→ WHAT TO WORK ON
The lines to find are those in the entries that hold the word "further"; copy every one of them.

→ Stored data entries
junction between In0.25Ga0.75As0.4375P0.5625 and AlAs1−xSbx (x = 0.4375) (substrate: GaAs(001)) by ML-HSE06 + spin-orbit coupling → estimated band gap Eg of the first layer 1.60 eV
Sr2YFe3O8 (P4/mmm, #123) by ML-r²SCAN+U → estimated direct-gap volume deformation potential aV 2.60 eV
Ca2RuO4 (Pbam, #55) by ML-r²SCAN+U → maximum sphere-projected spin moment 1.21 μB
MgFe12Co3O16 (P2/m) by ML-r²SCAN+U and HSE06 → IR intensity of the most intense mode 3803 km/mol
PdSn(NH3)4O4 (I41/amd, #141) by ML-r²SCAN+rVV10 → me* in the ab plane 1.27 m0
Ba8MgSb6 (P21/c, #14) by ML-r²SCAN+rVV10 → maximum phonon gap 40 1/cm
Li4Rb3KH8 (R-3m, #166) by ML-r²SCAN+rVV10 shifted to the HSE06 gap → estimated absorption onset energy minus bandgap 0.245 eV
Cu2Pd3Sn4Ge (P-4m2, #115) by ML-r²SCAN → Im ε_inter at ħω = 0.5 eV 108
ScIr2AlSi (P4/nmm) by ML-r²SCAN → smallest principal Drude plasma energy ħω_p 3.96 eV
Ta3GaC (Fmm2, #42) by ML-r²SCAN → high-frequency edge of the phonon DOS 692 1/cm
Ho4GaSe3 (R-3m, #166) by ML-r²SCAN → average volume per atom 24.0 A^3/atom
Ba7GeO4(BO3)3Br (P63mc, #186) by ML-r²SCAN shifted to the HSE06 gap → direct-transition absorption coefficient α(589 nm) 0.0 per μm
Ir2CuGa3 (C2, #5) by ML-r²SCAN (remark: probably metallic, and in good metals electrons carry most of the heat) → minimum lattice thermal conductivity κ_min 0.88 W m⁻¹ K⁻¹
HfSn2 (Fddd, #70) by ML-r²SCAN → universal anisotropy index (5G_V/GR + KV/KR − 6) 0.277
In4SiGePd4 (Pmmn, #59) by ML-r²SCAN → cohesive energy Ec 3.86 eV atom⁻¹
Mn10H18N2O7Zn (P-1, #2) by ML-r²SCAN+rVV10 shifted to the HSE06 gap → theoretical maximum power conversion efficiency of a 0.5 μm thick solar cell from direct absorption 6.4 %
KCoF3 (Pm-3m) by ML-r²SCAN+U shifted to the HSE06 gap → constringence 74
Ag2FeYO4 (P1, #1) by ML-r²SCAN+U → elastic constant C11 175 GPa
SiSe (Cmc21, #36) by ML-r²SCAN+rVV10 and r²SCAN → absolute value of the hydrostatic piezoelectric modulus dh 6.39 pC/N
Sr3Nb4O12 (Im-3, #204) by ML-r²SCAN → density 5.43 g/cm³
C6H18SSn2 (C2/c, #15) by ML-r²SCAN+rVV10 → cohesive energy Ec 3.79 eV atom⁻¹
BaSrGe14N20 (P21/c, #14), C_{N} defect, in the growth regime where the defect forms most readily by ML-r²SCAN with HSE06 band edges (remark: further charges may be stable) → formation energy at the VBM for charge state +2 0.85 eV
ordered Hf0.5Ti1.5C (P-3m1, #164) by ML-r²SCAN → Debye characteristic temperature 385 K
ordered Rb0.75K0.25F (Cmmm, #65) by ML-r²SCAN + spin-orbit coupling → spin splitting of the conduction band 0.0 meV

Cd4GeS6 (Cc), Ge interstitial, growth conditions giving the lowest defect formation energy by ML-r²SCAN+rVV10 with HSE06 band edges (remark: further charges may be stable) -> defect formation energy at mid-gap 1.67 eV
MgVF6 (C2) by ML-r²SCAN+U -> CBM effective mass 20.0 m_0
BiMg30O32 (P4/mmm) by ML-DFT-r2SCAN -> shear modulus 118 GPa
InxGa1−xAs (x = 0.4375)–InP heterointerface grown on InAs(001) by ML-HSE06 + spin-orbit coupling (remark: this method failed a lab check) -> valence-band offset (In0.4375Ga0.5625As minus InP) 0.43 eV
monolayer MoSSe (S side down) supported on Pb(100) by ML-r²SCAN+rVV10 -> unrelaxed work of separation W_sep 0.42 J/m^2
Ba4In2Te2Se5 (P4/mbm) by ML-r²SCAN+rVV10 -> CBM effective mass 1.13 m_0
non-crystalline Ta14.2Hf9.9Zr6.8O69 by ML-r²SCAN+rVV10 (remark: a learned potential made the glass) -> E_form -3.37 eV atom⁻¹
NRhGe (P4/nmm) by ML-DFT-r2SCAN -> intraband plasma frequency 4.45 eV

Approximate values from a learned model for materials that may not exist (not simulated directly):

With ML-r2SCAN+rVV10, we obtain for a film of L12 NbRh3(111) on hexagonal MoSe2(0001), fit 2 (remark: this method failed a lab check) a W_sep of 1.49 J m-2.
With ML-r2SCAN+rVV10, we obtain for a film of cubic AlAs(110) on MAX-phase Ti2AlN(10-10) (remark: this method failed a lab check) a W_sep of 1.13 J m-2.
With ML-r2SCAN+rVV10, we obtain for a film of hexagonal YB2(10-11) on zircon-type YVO4(110) (remark: this method failed a lab check) a W_sep of 1.66 J m-2.
Calculations on Pnma IrSi(010) on P-31m CaSb2O6(10-12) with ML-r2SCAN+rVV10 (remark: this method failed a lab check) yield a W_sep of 2.12 J m-2.
With ML-r2SCAN+rVV10, we obtain for a film of Mn5Si3-type Y5Si3(0001) on cubic In2O3(100) (remark: this method failed a lab check) a W_sep of 4.10 J m-2.
With ML-r2SCAN+rVV10, we obtain for P42/mnm CrO2(110) on I4/mmm XeF2(101) (remark: this method failed a lab check) a W_sep of 0.72 J m-2.
Calculations on I-42d CuGaSe2(110) on Pm-3m TlBr(110) with ML-r2SCAN+rVV10 (remark: this method failed a lab check) yield a W_sep of 0.48 J m-2.
Calculations on a film of rhombohedral BaTiO3(11-20) on β-TeO3(0001) with ML-r2SCAN+rVV10 (remark: this method failed a lab check) yield a W_sep of 2.40 J m-2.
With ML-r2SCAN+rVV10, we obtain for a film of CaCu5-type YCo5(0001) on hexagonal Nb2GaC(0001) (remark: this method failed a lab check) a W_sep of 5.31 J m-2.
Calculations on P4/nmm CaHCl(001) on P42/mnm TaO2(100) with ML-r2SCAN+rVV10 (remark: this method failed a lab check) yield a W_sep of 0.30 J m-2.
Calculations on a film of hexagonal VP(10-10) on orthorhombic LaOS(110), fit 3 with ML-r2SCAN+rVV10 (remark: this method failed a lab check) yield a W_sep of 0.70 J m-2.
Calculations on a film of face-centered cubic Ag(111) on hexagonal PrBr3(10-10) with ML-r2SCAN+rVV10 (remark: this method failed a lab check) yield a W_sep of 0.30 J m-2.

→ WRITTEN REPLY
BaSrGe14N20 (P21/c, #14), C_{N} defect, in the growth regime where the defect forms most readily by ML-r²SCAN with HSE06 band edges (remark: further charges may be stable) → formation energy at the VBM for charge state +2 0.85 eV
Cd4GeS6 (Cc), Ge interstitial, growth conditions giving the lowest defect formation energy by ML-r²SCAN+rVV10 with HSE06 band edges (remark: further charges may be stable) -> defect formation energy at mid-gap 1.67 eV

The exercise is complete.